REQUIRED ACTION:
Whatever appears in the listing, return all of it exactly.

THE DATA:

Cs$_{3}$At$_{2}$IBr$_{3}$Cl$_{3}$ in Cm
functional: PET-MAD-S 1.6+D3(BJ) (machine-learned potential)
bulk modulus: 11 GPa

LiGeP in P3m1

TASK RESULT:
Cs$_{3}$At$_{2}$IBr$_{3}$Cl$_{3}$ in Cm
functional: PET-MAD-S 1.6+D3(BJ) (machine-learned potential)
bulk modulus: 11 GPa

LiGeP in P3m1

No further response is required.